*What you need to do:*
Using the entries below, give the count of lines that hold "cell". Say nothing besides the number.

*Data supplied:*
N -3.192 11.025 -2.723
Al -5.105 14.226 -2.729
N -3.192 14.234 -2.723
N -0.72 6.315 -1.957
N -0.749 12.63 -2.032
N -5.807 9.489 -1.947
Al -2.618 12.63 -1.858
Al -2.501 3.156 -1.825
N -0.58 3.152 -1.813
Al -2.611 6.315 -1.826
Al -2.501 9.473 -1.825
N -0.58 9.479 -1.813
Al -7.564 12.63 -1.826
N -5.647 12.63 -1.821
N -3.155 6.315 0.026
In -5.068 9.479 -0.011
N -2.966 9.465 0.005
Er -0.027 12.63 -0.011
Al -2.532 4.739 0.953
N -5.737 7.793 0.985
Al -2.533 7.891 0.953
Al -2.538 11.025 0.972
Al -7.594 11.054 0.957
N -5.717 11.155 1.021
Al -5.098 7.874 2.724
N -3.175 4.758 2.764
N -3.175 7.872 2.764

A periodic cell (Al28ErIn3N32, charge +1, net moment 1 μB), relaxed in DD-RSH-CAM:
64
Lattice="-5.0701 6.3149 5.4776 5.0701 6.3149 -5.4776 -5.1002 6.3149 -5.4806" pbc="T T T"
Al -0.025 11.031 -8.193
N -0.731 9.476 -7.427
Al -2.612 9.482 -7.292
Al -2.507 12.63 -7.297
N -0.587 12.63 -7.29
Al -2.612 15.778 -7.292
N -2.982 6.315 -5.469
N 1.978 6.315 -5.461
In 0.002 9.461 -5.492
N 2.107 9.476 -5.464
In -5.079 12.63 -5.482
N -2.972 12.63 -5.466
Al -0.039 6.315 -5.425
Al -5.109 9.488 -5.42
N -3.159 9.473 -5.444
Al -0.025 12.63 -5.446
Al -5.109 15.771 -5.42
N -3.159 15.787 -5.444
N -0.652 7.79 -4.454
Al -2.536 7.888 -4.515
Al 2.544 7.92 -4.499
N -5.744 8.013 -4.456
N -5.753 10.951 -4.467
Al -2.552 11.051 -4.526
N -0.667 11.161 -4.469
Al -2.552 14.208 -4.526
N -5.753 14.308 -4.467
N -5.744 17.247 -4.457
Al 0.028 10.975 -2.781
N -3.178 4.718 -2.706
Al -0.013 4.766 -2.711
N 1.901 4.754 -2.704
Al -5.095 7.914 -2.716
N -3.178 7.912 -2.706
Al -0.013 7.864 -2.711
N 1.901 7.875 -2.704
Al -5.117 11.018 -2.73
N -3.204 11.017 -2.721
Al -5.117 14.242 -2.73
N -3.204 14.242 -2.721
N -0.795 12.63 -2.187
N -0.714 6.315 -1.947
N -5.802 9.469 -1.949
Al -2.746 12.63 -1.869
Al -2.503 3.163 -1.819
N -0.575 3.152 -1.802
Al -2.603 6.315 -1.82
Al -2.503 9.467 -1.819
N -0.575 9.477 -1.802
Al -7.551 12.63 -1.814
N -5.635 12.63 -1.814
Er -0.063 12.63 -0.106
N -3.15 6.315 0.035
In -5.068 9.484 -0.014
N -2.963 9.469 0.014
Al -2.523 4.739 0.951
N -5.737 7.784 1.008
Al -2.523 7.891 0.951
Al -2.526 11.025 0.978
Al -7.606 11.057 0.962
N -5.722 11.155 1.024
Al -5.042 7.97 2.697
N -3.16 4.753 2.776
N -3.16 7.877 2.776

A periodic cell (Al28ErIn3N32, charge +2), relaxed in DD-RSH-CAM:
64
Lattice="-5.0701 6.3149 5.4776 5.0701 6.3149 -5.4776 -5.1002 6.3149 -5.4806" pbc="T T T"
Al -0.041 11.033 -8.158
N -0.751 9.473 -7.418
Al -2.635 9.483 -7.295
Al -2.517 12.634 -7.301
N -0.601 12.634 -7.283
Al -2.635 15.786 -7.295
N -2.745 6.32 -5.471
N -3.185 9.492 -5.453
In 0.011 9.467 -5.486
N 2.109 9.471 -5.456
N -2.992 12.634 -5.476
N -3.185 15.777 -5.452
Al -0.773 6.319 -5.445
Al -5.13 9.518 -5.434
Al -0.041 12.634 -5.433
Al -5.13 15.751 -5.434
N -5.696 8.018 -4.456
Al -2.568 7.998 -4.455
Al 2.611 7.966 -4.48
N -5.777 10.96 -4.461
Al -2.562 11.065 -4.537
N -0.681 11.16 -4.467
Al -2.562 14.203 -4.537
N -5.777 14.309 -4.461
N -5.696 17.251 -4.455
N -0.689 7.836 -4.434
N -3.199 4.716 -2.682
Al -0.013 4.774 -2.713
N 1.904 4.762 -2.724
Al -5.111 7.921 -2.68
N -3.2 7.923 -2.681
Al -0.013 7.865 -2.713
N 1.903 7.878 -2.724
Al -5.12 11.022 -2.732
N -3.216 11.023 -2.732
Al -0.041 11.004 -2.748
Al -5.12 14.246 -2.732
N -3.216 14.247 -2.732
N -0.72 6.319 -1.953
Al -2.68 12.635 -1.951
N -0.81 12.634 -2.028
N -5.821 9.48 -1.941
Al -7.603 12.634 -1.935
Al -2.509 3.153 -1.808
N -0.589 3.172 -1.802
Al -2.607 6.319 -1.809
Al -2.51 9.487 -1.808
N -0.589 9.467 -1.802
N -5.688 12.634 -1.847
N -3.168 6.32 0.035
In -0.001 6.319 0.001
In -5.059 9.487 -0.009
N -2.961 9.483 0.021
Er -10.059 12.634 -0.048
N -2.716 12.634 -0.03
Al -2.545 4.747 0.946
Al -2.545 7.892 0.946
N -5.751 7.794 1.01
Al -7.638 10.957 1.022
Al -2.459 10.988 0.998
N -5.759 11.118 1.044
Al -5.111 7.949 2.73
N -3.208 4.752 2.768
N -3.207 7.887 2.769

*Task result:*
2